Among the lines below, take the one holding "At the ML-r²SCAN+rVV10 level, amorphous Al51Si31B18", the one holding "At the ML-r²SCAN+rVV10 level, amorphous Zr-doped", and all lines between them. Set them down exactly.

=== Provided material ===

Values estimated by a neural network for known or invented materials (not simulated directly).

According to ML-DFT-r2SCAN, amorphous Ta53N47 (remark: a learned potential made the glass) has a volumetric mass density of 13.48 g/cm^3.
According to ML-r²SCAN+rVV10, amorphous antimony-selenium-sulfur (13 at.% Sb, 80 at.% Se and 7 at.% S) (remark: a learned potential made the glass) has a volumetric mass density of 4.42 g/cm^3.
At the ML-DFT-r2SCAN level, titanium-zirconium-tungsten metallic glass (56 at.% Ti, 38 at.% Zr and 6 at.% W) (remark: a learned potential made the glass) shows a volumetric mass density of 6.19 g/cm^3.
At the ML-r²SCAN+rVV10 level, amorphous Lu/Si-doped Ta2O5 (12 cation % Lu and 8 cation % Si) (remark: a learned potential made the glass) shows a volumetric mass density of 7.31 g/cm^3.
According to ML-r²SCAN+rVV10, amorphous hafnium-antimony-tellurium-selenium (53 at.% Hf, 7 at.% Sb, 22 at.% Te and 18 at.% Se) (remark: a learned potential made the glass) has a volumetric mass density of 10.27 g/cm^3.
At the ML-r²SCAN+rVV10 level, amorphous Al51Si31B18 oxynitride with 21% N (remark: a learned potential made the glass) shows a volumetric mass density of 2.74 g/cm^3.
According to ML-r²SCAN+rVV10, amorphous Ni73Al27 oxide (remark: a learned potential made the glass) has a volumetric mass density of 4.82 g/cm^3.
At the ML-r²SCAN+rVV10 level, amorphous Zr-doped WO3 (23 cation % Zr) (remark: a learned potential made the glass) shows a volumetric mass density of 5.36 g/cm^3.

===
=== Provided material ===

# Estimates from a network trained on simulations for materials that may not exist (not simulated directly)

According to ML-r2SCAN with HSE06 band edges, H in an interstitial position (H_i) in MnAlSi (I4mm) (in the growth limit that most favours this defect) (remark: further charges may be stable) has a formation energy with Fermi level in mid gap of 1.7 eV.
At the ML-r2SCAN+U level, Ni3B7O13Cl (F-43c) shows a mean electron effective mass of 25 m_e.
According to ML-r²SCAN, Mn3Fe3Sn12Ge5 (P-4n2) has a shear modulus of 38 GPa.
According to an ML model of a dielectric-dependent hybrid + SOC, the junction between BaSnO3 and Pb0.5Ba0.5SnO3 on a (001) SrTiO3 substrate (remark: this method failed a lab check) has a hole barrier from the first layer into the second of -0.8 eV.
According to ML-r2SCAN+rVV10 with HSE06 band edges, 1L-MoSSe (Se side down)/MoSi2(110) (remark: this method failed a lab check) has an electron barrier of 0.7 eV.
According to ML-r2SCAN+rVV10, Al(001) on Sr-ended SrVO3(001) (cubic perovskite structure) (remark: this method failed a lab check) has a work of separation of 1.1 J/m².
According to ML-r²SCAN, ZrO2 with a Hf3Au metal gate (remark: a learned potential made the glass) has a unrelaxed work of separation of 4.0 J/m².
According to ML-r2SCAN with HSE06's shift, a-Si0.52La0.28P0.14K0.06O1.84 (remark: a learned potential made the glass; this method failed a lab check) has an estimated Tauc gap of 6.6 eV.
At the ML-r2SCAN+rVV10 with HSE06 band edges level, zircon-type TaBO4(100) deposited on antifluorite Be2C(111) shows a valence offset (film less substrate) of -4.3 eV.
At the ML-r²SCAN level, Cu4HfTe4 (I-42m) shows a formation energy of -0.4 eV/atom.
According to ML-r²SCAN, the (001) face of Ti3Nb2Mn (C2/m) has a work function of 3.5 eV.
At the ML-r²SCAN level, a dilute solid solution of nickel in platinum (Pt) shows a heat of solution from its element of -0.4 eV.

===

* _Solution_:
At the ML-r²SCAN+rVV10 level, amorphous Al51Si31B18 oxynitride with 21% N (remark: a learned potential made the glass) shows a volumetric mass density of 2.74 g/cm^3.
According to ML-r²SCAN+rVV10, amorphous Ni73Al27 oxide (remark: a learned potential made the glass) has a volumetric mass density of 4.82 g/cm^3.
At the ML-r²SCAN+rVV10 level, amorphous Zr-doped WO3 (23 cation % Zr) (remark: a learned potential made the glass) shows a volumetric mass density of 5.36 g/cm^3.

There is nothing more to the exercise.